### ASSIGNED TASK
Look through the data below for the line with "Pm-3m Y3ScO is 70, 13.3, 23" and the line with "Ta0.78Zr0.22C: 496", then output those two and all lines in between, exactly as written.

━━ EXERCISE DATA

Values estimated by a neural network for real and hypothetical materials (not first-principles results):

At the ML-r2SCAN+rVV10 level, Hg3 In4 S1 (R-3m) shows a K_0 of 44.4 GPa.

At the ML-r2SCAN level, O10 Se2 V2 Zn1 (P-1) (temperature: 300 K) shows a phonon thermal conductivity of the isotopically pure crystal of 2.63 W/(m K).

At the ML model of the study of adsorption in HSE06 (starting from r2SCAN's structures) level, a (311)-oriented surface of Mo1 Pd1 (Pmma) shows a ΔE_ads(CO) at the HSE06 level of -2.03 eV.

At the ML-r2SCAN with HSE06's shift level, a-Si0.48La0.32Y0.14Ta0.06O1.8 (remark: a learned potential made the glass; this method failed a lab check) shows an estimated Tauc bandgap E_g of 5.94 eV.

According to ML-r2SCAN+rVV10 with HSE06 band edges, LiTl (111) on ZrSe2 (0001) (remark: this method failed a lab check) has an n-type Schottky barrier height of 0.16 eV.

At the ML-r2SCAN+rVV10, averaged at 300 K level, La2Sn2O5S2 (I4/mmm) shows an avg. m_h* of 1.12 m0.

At the ML-r2SCAN level, Ba1 In1 Se1 (P213) shows an estimated VBM–CBM gap of 0.00 eV.

At the ML-r2SCAN with HSE06 band edges level, Sn(Cu) in Cu1 Se7 Si1 Tb3 (P63) (defect formation energy minimized over growth conditions) (remark: further charges may be stable) shows a formation energy with the Fermi level at midgap of 1.59 eV.

According to ML-r2SCAN+rVV10, a (114)-oriented surface of Ga2 Pd2 Sm1 (I4/mmm) has a specific surface energy of 1.48 J/m2.

At the ML-r2SCAN+rVV10 level, a (11-20)-oriented surface of Ca1 Mg1 Se2 (R3m) (from the bulk band edges) shows an E_vac − E_VBM of 5.21 eV.

At the ML-r2SCANh level, CuGaS2 (Pca21) shows an estimated VBM–CBM gap of 2.11 eV.

At the ML-r2SCAN and HSE06 level, Ba3 K1 O6 Ru1 (R-3c) shows a static dielectric constant κ of 15.4.

According to ML-r2SCAN+rVV10, I2 Mg1 (P-3m1) has an electron effective mass of 0.53 m0.

According to ML-r2SCAN, a (001)-oriented surface of O3 Pt1 Tl2 (Immm) (from the bulk band edges) has an E_vac − E_VBM of 4.21 eV.

According to ML-HSE06, Al7RhO12 (P-1) has an estimated VBM–CBM gap of 4.28 eV.

At the ML model of a learned potential level, amorphous Al71Mg29 oxide shows a ρ of 2.88 g/cc.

Crystal; Functional; Remark; ε(0)
melt-quenched amorphous TeO2-Al2O3-TiO2 (molar ratio 72.2:18.3:9.5); ML-DFT-r2SCAN; a learned potential made the glass; 15.0
amorphous Sn55Hf28In9W8 oxide; ML-DFT-r2SCAN; a learned potential made the glass; 15.7
melt-quenched amorphous As62Se30Ga8; ML-DFT-r2SCAN; a learned potential made the glass; 14.7
amorphous Ti78La22 oxynitride with 44% N; ML-DFT-r2SCAN; a learned potential made the glass; 33.0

ML-r2SCAN with HSE06's shift predicts that a-Zr₀.₄₂Al₀.₃Hf₀.₂₈O₁.₇₁N₀.₀₉ (remark: a learned potential made the glass; this method failed a lab check) has a predicted Tauc gap of 4.58 eV.
ML-HSE06 + SOC gives the AlAsSb (Sb fraction 0.75)–CdSe heterointerface on a (001) In₀.₁₈₇₅Al₀.₈₁₂₅Sb substrate (remark: this method failed a lab check) an electron barrier from the first layer into the second of -0.99 eV.
ML-r2SCAN predicts that Co₄₇Fe₃₃B₁₃Zr₇ amorphous alloy (remark: a learned potential made the glass; the modulus is about 15% above a fully relaxed glass's) has a Young's modulus of 157 GPa.
ML-HSE06 + SOC gives the InAsP (P fraction 0.8125)–In₀.₆₂₅Al₀.₁₈₇₅Ga₀.₁₈₇₅As heterointerface on a (001) In₀.₀₆₂₅Ga₀.₉₃₇₅As substrate (remark: this method failed a lab check) a hole barrier from the first layer into the second of -0.26 eV.
ML-r2SCAN+rVV10 with HSE06 band edges gives BaMgF₄(010) on top of K₂S(110), lattice match 2 a valence offset (film less substrate) of -5.08 eV.
ML-r2SCAN predicts that BaB₂O₄ (Imma) has a formation energy of -2.85 eV per atom.
ML-r2SCAN predicts that NaY₂TaC₂Se₂ (R3̄m) has a bulk modulus of 93 GPa.
ML-r2SCAN gives the LaPt₅–InAs(110) interface an interface energy of 0.38 J/m².
ML-RPBE gives the (112̄0) surface of VGe₂ (P6₂22) an adsorption energy of OH by RPBE of -0.88 eV.
ML-r2SCAN predicts that FeAlNi₂P₂ (Fmm2) has a bulk modulus of 177 GPa.
ML-r2SCAN predicts that Ag₃TiCl₆ (P4₂/mnm) has an electronic permittivity by r2SCAN of 4.33.
ML-r2SCAN+U gives Ta₄V₁₂Se₅O₃₅ (P4̄m2) (at 300 K) an isotopically pure lattice thermal conductivity of 3.9 W/(m K).
ML-r2SCAN+rVV10 gives K₃Al₂As₃ (P2₁/m) a mean lattice thermal conductivity with one isotope of each element at 300 K by the Boltzmann equation in r2SCAN of 1.35 W/(m K).
ML-r2SCAN+rVV10 predicts that the NiAl(110)/In₂O₃(110) (bixbyite structure) interface (remark: this method failed a lab check) has a work of separation of 1.86 J/m².
ML-r2SCAN+rVV10 gives amorphous In17S73Se10 (remark: a learned potential made the glass) a formation energy of -0.17 eV/atom.
ML-r2SCAN with HSE06 band edges predicts that an indium-on-strontium antisite (In(Sr)) in Sr₂InAlO₄ (Aem2) (remark: further charges may be stable) has a transition level above valence band (+1/0) of 1.09 eV.
an ML model of the study of adsorption in HSE06+D4 (starting from r2SCAN+rVV10's structures) gives the (001) surface of Ga₂SbP (P4̄m2) an adsorption energy of S by HSE06+D4 of -0.54 eV.
ML-r2SCAN with HSE06 band edges gives F on S's site in K2SiS4 (C2) (remark: further charges may be stable) a transition level above valence band (0/-1) of 1.88 eV.
ML-r2SCAN predicts that the (010) surface of Rh4InS3 (Cmmm) has a surface energy of 0.77 J/m².
ML-r2SCAN+rVV10 predicts that a-S₇₈Sb₁₆Se₆ (remark: a learned potential made the glass) has a formation energy of 0.02 eV/atom.
ML-r2SCAN+rVV10 predicts that monolayer PbI2 on Co(10-10) has a unrelaxed work of separation of 0.58 J/m².
ML-r2SCAN+rVV10 gives the (012) surface of ZnSiAsP (I2₁2₁2₁) an ionization energy of 5.44 eV.
ML-r2SCAN gives the interface between Ti₃Ta and amorphous ZrO₂ (remark: a learned potential made the glass; this method failed a lab check) an effective work function of 3.78 eV.
ML-r2SCAN gives a dilute Y impurity in W a heat of solution from its element of 2.49 eV.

# Estimates from a network trained on simulations for materials that may not exist (not simulated directly)

Ca2Mn2O7 (space group P-1, #2) by ML-r2SCAN+U (remark: without LO-TO splitting) -> highest zone-center phonon 892 cm-1
melt-quenched amorphous Ge55Si27Te12Ga6 by ML-r2SCAN+D3 (remark: a learned potential made the glass) -> estimated gap without tail states 1.39 eV
IrCa3 (space group Pnma, #62), (111) surface plane by an ML model of the study of adsorption in HSE06+D4 (starting from r2SCAN's structures) -> adsorption energy of COOH by HSE06+D4 -2.52 eV
Rb3Ca2AlCl2F9 (space group Cc), Ca on F's site by ML-HSE06 (remark: further charges may be stable) -> transition level above valence band (0/-1) 2.97 eV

# ML estimates for real and hypothetical materials (not calculations)

[ML-r2SCAN] Pd4AgAl5 (space group P4/mmm), (103) slab: work function = 4.67 eV
[ML-r2SCAN+rVV10] LaP (space group Fm-3m), (331) surface: work function = 3.31 eV
[ML-r2SCAN] TaPd2Au6 (space group C2/m), (001) slab: work function = 4.92 eV
[ML-r2SCAN] Sr21Nd6O26 (space group I4/mmm), (1112) slab: work function = 2.81 eV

Estimates, from a fitted model

Columns: ML-estimated incompressibility [GPa]; ML-estimated thermal conductivity [W/m·K]; ML-estimated atomic volume [Å³ per atom]
Mg2MnPb intermetallic is 48.8, 4.73, 21
Bi2Se0.25O2.75 is 39.2, 0.97, 17.5
calcium palladium antimonide CaPdSb2 is 68, 15.5, 24
barium magnesium titanium oxide Ba3MgTi4O12 is 125, 2.48, 12.4
osmium oxide OsO3 is 188, 70, 12.6
magnesium germanide MgGe2 is 54, 10.7, 21
sodium oxide Na13O2 is 10.8, 88, 31
Co1.43Mn0.57SiO4 is 131, 2.85, 11.0
Pm-3m Y3ScO is 70, 13.3, 23
thallium nickel iodide TlNiI3 is 17.8, 0.60, 33
lead lithium fluoride PbLiF3 is 58, 1.35, 12.4
lithium cadmium manganese oxide Li1.8Cd0.2Mn2O7 is 42.5, 2.52, 12.0
HfCuP2 is 137, 14.1, 15.7
Nd3NiH13Br2O17 is 49.7, 1.09, 10.8
Al3SnI9Cl20 is 9.0, 0.73, 33
Si0.1Au0.9 is 148, 46.9, 16.7
titanium molybdenum carbide Ti5Mo4C9 is 290, 32.3, 10.2
cesium rhodium oxide Cs2RhO3 is 32.0, 1.34, 22
NH4V4O6Br is 78, 3.78, 10.7
Li2Mg2SiWO8 is 110, 2.73, 10.2
bismuth thallium oxide BiTlO3 is 92, 1.18, 15.2
Pd3Pt23Rh intermetallic is 274, 49.2, 15.0
calcium tantalum niobium oxide CaTa2.36Nb1.64O11 is 158, 2.16, 12.9
ZrAsOs is 201, 7.2, 16.4
silver hydride AgH is 55, 3.47, 11.3
Mg2.99Y0.01Sb0.59Si1.41 is 51, 2.30, 22
yttrium erbium iron oxide Y0.57Er0.43FeO3 is 177, 4.01, 11.4
RbInAs4O8 is 29.4, 1.36, 16.8
indium lead oxide In2Pb2O7 is 171, 3.01, 12.9
barium hydride BaH is 21.9, 19.9, 26
Cs4MnSe2S2 is 17.4, 0.65, 38
strontium sulfide SrS5 is 24.5, 1.42, 25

Estimates, from a fitted model

ML-estimated polycrystalline Young's modulus [GPa]:
CaCuGe0.95Si0.05: 101
MnAl2Si2: 209
SrGd2Sc2O7: 201
europium disilicate: 151
Ta0.78Zr0.22C: 496
Mn3Co0.95Cu0.05N0.74 [Pm-3m, no. 221]: 220
Ce2Sn8Rh: 91
VN0.44C0.44: 432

━━━━

### EXERCISE RESPONSE
Pm-3m Y3ScO is 70, 13.3, 23
thallium nickel iodide TlNiI3 is 17.8, 0.60, 33
lead lithium fluoride PbLiF3 is 58, 1.35, 12.4
lithium cadmium manganese oxide Li1.8Cd0.2Mn2O7 is 42.5, 2.52, 12.0
HfCuP2 is 137, 14.1, 15.7
Nd3NiH13Br2O17 is 49.7, 1.09, 10.8
Al3SnI9Cl20 is 9.0, 0.73, 33
Si0.1Au0.9 is 148, 46.9, 16.7
titanium molybdenum carbide Ti5Mo4C9 is 290, 32.3, 10.2
cesium rhodium oxide Cs2RhO3 is 32.0, 1.34, 22
NH4V4O6Br is 78, 3.78, 10.7
Li2Mg2SiWO8 is 110, 2.73, 10.2
bismuth thallium oxide BiTlO3 is 92, 1.18, 15.2
Pd3Pt23Rh intermetallic is 274, 49.2, 15.0
calcium tantalum niobium oxide CaTa2.36Nb1.64O11 is 158, 2.16, 12.9
ZrAsOs is 201, 7.2, 16.4
silver hydride AgH is 55, 3.47, 11.3
Mg2.99Y0.01Sb0.59Si1.41 is 51, 2.30, 22
yttrium erbium iron oxide Y0.57Er0.43FeO3 is 177, 4.01, 11.4
RbInAs4O8 is 29.4, 1.36, 16.8
indium lead oxide In2Pb2O7 is 171, 3.01, 12.9
barium hydride BaH is 21.9, 19.9, 26
Cs4MnSe2S2 is 17.4, 0.65, 38
strontium sulfide SrS5 is 24.5, 1.42, 25

Estimates, from a fitted model

ML-estimated polycrystalline Young's modulus [GPa]:
CaCuGe0.95Si0.05: 101
MnAl2Si2: 209
SrGd2Sc2O7: 201
europium disilicate: 151
Ta0.78Zr0.22C: 496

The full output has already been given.